TASK: If a line of the data below holds the word "such", list it.

── MATERIALS PROVIDED ──

Calculated properties

Crystal & Symmetry & System & Method & Remark & Result \\
\hline
fluorinated m-HfO2(-111) slab with 18.3 F atoms per nm² of surface & - & C atom (bonded to 3 H and C) of intact adsorbed EtOH, θ = 0.76 nm⁻² & HSE06 ΔSCF on r²SCAN+rVV10 geometries & its lab check passed, but had no case like this; the surface is metastable, as it has a lower form; a bond of the surface opens & carbon 1s ionisation energy referred to the adsorbate-free surface's vacuum level after calibration against a single measured line 291.10 eV \\
the reaction ScCp2Cl* + AlI2* → ScCp2* + AlClI2* on Al/Sc-terminated Al3Sc(111) & - & - & r²SCAN+rVV10//rev-vdW-DF2 & this method puts whole depositions too far uphill & reaction energy with each species adsorbed separately 0.00 eV \\
gaseous Ru(OH)3 & - & name: trihydroxoruthenium & ωB97M-V//ωB97X-D3(BJ) & a ground state's spin is unsure & Ru 4d component of the MO hosting the attached electron after geometry relaxation of the anion 68 %; Ru 5s component of the MO hosting the attached electron after geometry relaxation of the anion 26 %; √⟨r²⟩ of the excess-electron orbital at the anion's equilibrium structure 1.5 Å \\
Al3Ni5 & Cmmm, no. 65 & nickel antisite on the aluminum site, 2b Al sublattice, a axis shorter than b axis & PBEsol + defect scattering theory & not checked against measurements & average residual resistivity per at.% over crystal directions, dilute limit 11.2 μΩ cm per at.% \\
gallium mononitride (GaN) & - & beryllium at an interstitial site, lowest-energy configuration for each charge state & r²SCAN & not checked against measurements & V_rel (q = +2, EF = VBM) 7.6 Å³; ΔV_rel (q = +2, EF = EC) 19.0 Å³; gradient of formation energy against tensile biaxial strain, (001) plane, charge +2, p-type limit (EF at VBM) -142 meV/%; rate of change of formation energy with axial tensile strain, stress applied along [100] only, charge +2, electron chemical potential at the valence band maximum -48 meV/% \\
elemental silicon (Si) & Fd-3m, no. 227 & magnesium impurity on a silicon site at a pure-edge Lomer dislocation, Burgers vector 1/2⟨110⟩, line along ⟨110⟩, glide plane (001), core structure: 5/7 ring, one defect per 15.4 Å of line & HSE06 on r²SCAN geometries & not checked against measurements; the crystal between the cell's cores is strongly sheared & most stable charge state at the dislocation core with the Fermi level at mid-gap -1 e; ground-state charge of the defect in bulk material away from the dislocation, EF at the middle of the band gap -1 e; core-site defect level (-1/-2) above bulk Ev 0.66 eV; +1/0 charge-state transition energy in the bulk crystal, away from the dislocation, referenced to the bulk valence band edge 0.24 eV; 0/-1 charge-state transition energy in the bulk crystal, away from the dislocation, referenced to the bulk valence band edge 0.45 eV; -1/-2 charge-state transition energy in the bulk crystal, away from the dislocation, referenced to the bulk valence band edge 0.81 eV \\
chlorine–lutetium neutral-atom pair in isolation & - & lowest state found, E(AB) − E(A) − E(B) & scalar-relativistic MP2 & not checked against measurements & E_int at R = 0.45 Å 2311.3 eV; E_int at R = 0.5 Å 1650.4 eV; E_int at R = 0.6 Å 892.4 eV; E_int at R = 0.7 Å 523.0 eV; E_int at R = 0.8 Å 321.3 eV; E_int at R = 0.9 Å 199.7 eV \\
methylated amorphous SiO2 (a model of SiOCH), with 2.8 Si-CH3 and 1.4 OH per nm² & - & reaction O-H* + Si3H8 → O-SiH2(SiH3)* + SiH4, 1.45 nm² cell & r²SCAN+rVV10 & one patch of a glass that a learned potential made; the slab may have a lower form & H–Si separation at the saddle point for the bond that forms 2.11 Å; Si–O separation at the saddle point for the bond that forms 1.83 Å; dTS(O–H) of the bond cleaved in the reaction 1.06 Å; interatomic Si–Si distance at the TS for a bond that breaks 2.73 Å; lower bound for the imaginary normal-mode frequency of the first-order saddle point 500 cm⁻¹ \\
solution-phase reaction HCl + Hf(OH)3(NH2) → NH3 + HfCl(OH)3 (solvent: water) & - & purely implicit solvation in pure water, undissociated molecules at 1 M & ωB97M-V/SMD//B3LYP-D4 & checked against only a few measurements & reaction Gibbs energy ΔrG at 25 °C -122.9 kJ/mol; electronic energy change of the reaction -115.0 kJ/mol \\
Mn segregant at the Σ11 (113)[1-10] STGB in fcc Ir & - & 0.86 nm² per solute atom & GGA-PBEsol & the same calculation in r2SCAN missed its lab check & solute binding energy at the most stable site relative to a substitutional site in bulk Ir, negative if bound -0.05 eV \\
In in place of one Si atom 4.4 Å below the Co/Si-terminated CoSi(100) surface & - & - & rev-vdW-DF2 & - & vertical offset of In above the highest atoms of the clean substrate -4.35 Å; In offset from the lattice site 0.04 Å; In–Co NN distance 2.47 Å; In–Si NN distance 2.76 Å; AIM atomic charge q_In 0.43 e; maximum displacement of the host atoms 0.20 Å \\
bare (0001) face of ruthenium & - & reaction HfCl4 → HfCl3* + Cl* at a full inhibitor layer of benzenethiol (bound by PhSH → C6H5* + S* + ½ H2; 1.9 per nm²), less one molecule per cell,, A = 1.57 nm² per cell & r²SCAN+rVV10 & - & Bader net atomic charge of the reacting Hf at the saddle point 2.09 e; Bader net atomic charge of the reacting Cl at the saddle point -0.52 e \\
Cu2O(100) with 5.6 bridging OH per nm² (a model of copper's native oxide) & - & reaction Hacac → acac* + H* (by O-H scission; Hacac = acetylacetone (enol)), 1.43 nm² cell, gas at 10 Pa & transition-state theory on optB88-vdW//r²SCAN+rVV10 & r2SCAN+rVV10 missed its lab check on sticking probabilities; with estimated vibrations & log10(k/s⁻¹) from the adsorbed state at 250 °C 5.3 \\
(001)-oriented polar orthorhombic Hf0.5Zr0.5O2 (space group Pca2_1) between short-circuited (110)-oriented molybdenum electrodes & - & 8 cation planes thick, ordered alloy, bcc Mo strained to fit the film, abrupt single-domain model, polarization counted from cubic fluorite, with 1/2 O removed and 1/2 F added for each outermost cation at its top interface, polarized away from the top interface & PBEsol on r²SCAN+rVV10 geometries & not checked against measurements; includes any change in the interface's reconstruction & energy change from the stoichiometric interface (relative to O2 and F2 at 0 K, uncorrected) 0.52 eV per O replaced \\
intermediate in the aqueous cleavage of the Si-O bond of Si(OH)3-OSi(OH)3 (a cluster model of SiO2) by water (helped by HF) & - & 3 further explicit waters, etchant at 1 mol/L, associative path; at this point: adduct & ωB97M-V/SMD//B3LYP-D4 & - & Si(central)–O(leaving) Wiberg index 0.56; IAO partial charge of the central Si 1.88 e; IAO charge q(O) of the leaving atom -1.04 e \\
one Ir atom on a free-standing octahedral (1T) ZrS2 monolayer missing one S atom from its upper face & - & as adsorbed, bottom-side approach & r²SCAN+rVV10 & this method missed its lab check & z − z_mid, with z_mid the mid-plane of the sheet -1.42 Å \\
low-density amorphous structure of InGaZnO4 at 5.53 grams per cubic centimetre & - & Zn atom (neighbours O at 1.90, 2.05, 2.24 and 2.30 Å; H at 1.66 Å; nearest metal In at 3.07 Å; 1.66 Å from the defect) at interstitial H (charge -1; as H on metal; nearest metals Zn at 1.7 Å, In at 1.9 Å, Zn at 3.0 Å, Ga at 3.3 Å and Ga at 3.5 Å) & r²SCAN ΔSCF & not checked against measurements; a learned potential made the glass; usually not the lowest form at this charge; without the cell's charged background, about 0.2 eV higher per unit of positive charge & Zn 2p BE shift vs. mean Zn BE of the defect-free film 0.06 eV \\
lithium–nitrogen neutral-atom pair in isolation & - & lowest state found, impact parameter b = 0, vs. Ecm & scalar-relativistic CCSD(T) & not checked against measurements & internuclear separation at closest approach for E = 1000 eV 0.146 Å; internuclear separation at closest approach for E = 3000 eV 0.0684 Å \\
amorphous In-Ga-Zn oxide (In:Ga:Zn = 1:2:1) & - & Ga atom (bonded to 5 O; 2.51 Å from the defect) at interstitial H (charge -1; as a hydroxyl; nearest metals Ga at 2.5 Å, Ga at 2.6 Å, Zn at 2.6 Å, In at 2.8 Å and Ga at 2.8 Å) & HSE06 on r²SCAN geometries & such values missed their lab check; a learned potential made the glass; it may ionize in a larger cell; metals trap two of the electrons, and in HSE06 such forms are almost never as stable as charge +1 & gallium-71 quadrupolar coupling C_Q 19.6 MHz \\
SiMe4 adsorbed on W(110), with half a layer of O in threefold hollows (2×1) & - & molecular adsorbate, areal density 0.88 nm⁻² & r²SCAN+rVV10 & not checked against measurements & ΔE_ads (negative means binding) -0.50 eV \\
B2 nickel monoaluminide & Pm-3m, no. 221 & (001) surface orientation, in-plane transport direction orthogonal to [100], no grain boundaries, purely diffuse surface scattering & r²SCAN + a Boltzmann size-effect model & not checked against measurements; its bulk resistivity comes from a calculation that missed its lab check & resistivity of a 5 nm wide square wire at 295 K 20.1 μΩ·cm; resistivity of a 10 nm wide square wire at 295 K 13.6 μΩ·cm; resistivity of a 20 nm wide square wire at 295 K 9.79 μΩ·cm \\
defective α-AlF3(01-12) surface with one AlF3 added as an ad-unit & - & ligand transfer F* + SiCl(CH3)3 → Cl* + SiF(CH3)3, which hands Cl to the added Al atom (originally bonded to 5 F), surface area of 1.92 nm² per cell & r²SCAN+rVV10 & - & chlorine-aluminum distance in the transition-state geometry, for the bond that forms 2.27 Å; silicon-fluorine distance in the transition-state geometry, for the bond that forms 1.95 Å; r(Si-Cl) at the TS, bond broken 2.53 Å; r(F-Al) at the TS, bond broken 1.79 Å; lower bound on the barrier's imaginary frequency along the reaction coordinate at the transition state 109 cm⁻¹ \\
4-atom Ti cluster on the bare ZrN(100) surface & - & lowest-energy structure found, unreacted with the surface & RPBE & the same calculation in r2SCAN+rVV10 missed its lab check; its magnetic state differs between methods & average adatom–adatom binding energy per atom of the cluster, isolated-adatom reference (positive = attractive) 0.98 eV; ΔE for detaching one adatom to infinite separation on the surface 1.82 eV; energy per metal atom referenced to the bulk phase of the metal 0.97 eV; cluster binding energy per atom with respect to atoms in vacuum (> 0 if bound) 3.85 eV; fragmentation energy, N → 2 + 2 atoms, both fragments adsorbed 1.66 eV \\
gas-phase dissociative ionization e⁻ + tfac → CH3C(O)CHCCF3⁺ (as loosely held pieces) + O + 2 e⁻ & - & parent molecule: the neutral radical of the trifluoroacetylacetonato ligand & B2GP-PLYP-D3(BJ)//ωB97X-D3(BJ) & not checked against measurements & thermochemical threshold Eth(0 K) 12.71 eV \\
cadmium-doped HfO2 in the polar Pca2_1 phase, Cd on 6.25% of cation sites with compensating V_O on 3.12% of O sites & - & cell and ions relaxed to zero stress, single Hf30Cd2O62 SQS cell, single-domain state, 1 along the long axis, 3 along P measured from the fluorite phase & r²SCAN+rVV10 & not checked against measurements & elastic modulus C11 377 GPa; elastic modulus C22 375 GPa; elastic modulus C33 382 GPa; elastic modulus C23 130 GPa; elastic modulus C13 122 GPa; elastic modulus C12 149 GPa \\
Al(111) + 10.9 I/nm² (adsorbed on the bare surface) & - & reaction HI(g) → I(surface) + 1/2 H2(g), surface area of 0.83 nm² per cell & rev-vdW-DF2//r²SCAN+rVV10 & r2SCAN+rVV10 missed its lab check; a rebuilt layer, which a real surface needn't reach & mean energy of reaction for building up this coverage from zero -1.17 eV \\
clean Ge(001) 2×1 & - & reaction P (adatom) + Ge (top layer) → P (top layer) + Ge (adatom) (an adatom's exchange into the top layer), A = 2.56 nm² per surface cell & HSE06-D3(BJ)//r²SCAN+rVV10 & not checked against measurements; its electronic state is in doubt & E_act 0.55 eV; energy barrier of the reverse step 0.61 eV \\
Al at the Σ27 (115)[1-10] symmetric tilt grain boundary in fcc Cu & - & 1.0 solute atoms per nm² & r²SCAN & this method missed its lab check; may depend on the cell's size & lowest segregation energy E_seg,min with respect to the most stable solute site in bulk Cu (negative if bound) -0.12 eV \\
gas-phase formation of WO(C2H5)F3 and Zn(C2H5)F from WOF4 and Zn(C2H5)2 via ligand exchange & - & - & CCSD(T)//ωB97X-D3(BJ) & not checked against measurements & H(products) − H(reactants) at 298 K 13.0 kJ/mol \\
interface-adjacent H interstitial in the Al2O3/GaN(0001) heterostructure & - & 5.1 Å from interface 1 into the amorphous Al2O3 layer, Ga-polar GaN(0001) in contact with a-Al2O3, +1 charge state bonded to 1 O, -1 charge state bonded to 1 Al & TASK & one site in one model; includes a wider rearrangement of the stack; the same calculation in HSE06 missed its lab check & +1/-1 trap level above the GaN valence band edge 2.62 eV \\
vacant O site in amorphous In–Ga–Zn oxide (In:Ga:Zn = 2:3:1) & - & structure 6, 174 atoms per cell & HSE06 (relaxed in HSE06) & a learned potential made the glass; not checked against measurements; the RPA puts such levels lower in energy & energy separation EC − ET for the +2/0 transition between the lowest-energy sites of the two charge states -0.13 eV \\
HfBr4 adsorbed on an amorphous Si3N4 surface carrying 4.3 NH2 and 4.3 NH groups per nm² & - & molecular adsorbate, areal density 0.86 nm⁻² & r²SCAN+rVV10 & one small patch, and a learned potential made the glass; the surface is metastable, as it has a lower form; at best metastable, as a reacted form is lower in r2SCAN+rVV10 & deformation energy of the substrate 0.88 eV; adsorbate distortion energy 2.46 eV; adsorbate-surface interaction energy relative to the deformed fragments -5.37 eV; dispersion component of the adsorption energy from the nonlocal correlation functional -0.63 eV; zero-point energy change upon adsorption (ΔZPE) 0.02 eV; highest harmonic vibrational frequency of the adsorbate 242 cm⁻¹ \\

───

COMPLETED TASK:
amorphous In-Ga-Zn oxide (In:Ga:Zn = 1:2:1) & - & Ga atom (bonded to 5 O; 2.51 Å from the defect) at interstitial H (charge -1; as a hydroxyl; nearest metals Ga at 2.5 Å, Ga at 2.6 Å, Zn at 2.6 Å, In at 2.8 Å and Ga at 2.8 Å) & HSE06 on r²SCAN geometries & such values missed their lab check; a learned potential made the glass; it may ionize in a larger cell; metals trap two of the electrons, and in HSE06 such forms are almost never as stable as charge +1 & gallium-71 quadrupolar coupling C_Q 19.6 MHz \\
vacant O site in amorphous In–Ga–Zn oxide (In:Ga:Zn = 2:3:1) & - & structure 6, 174 atoms per cell & HSE06 (relaxed in HSE06) & a learned potential made the glass; not checked against measurements; the RPA puts such levels lower in energy & energy separation EC − ET for the +2/0 transition between the lowest-energy sites of the two charge states -0.13 eV \\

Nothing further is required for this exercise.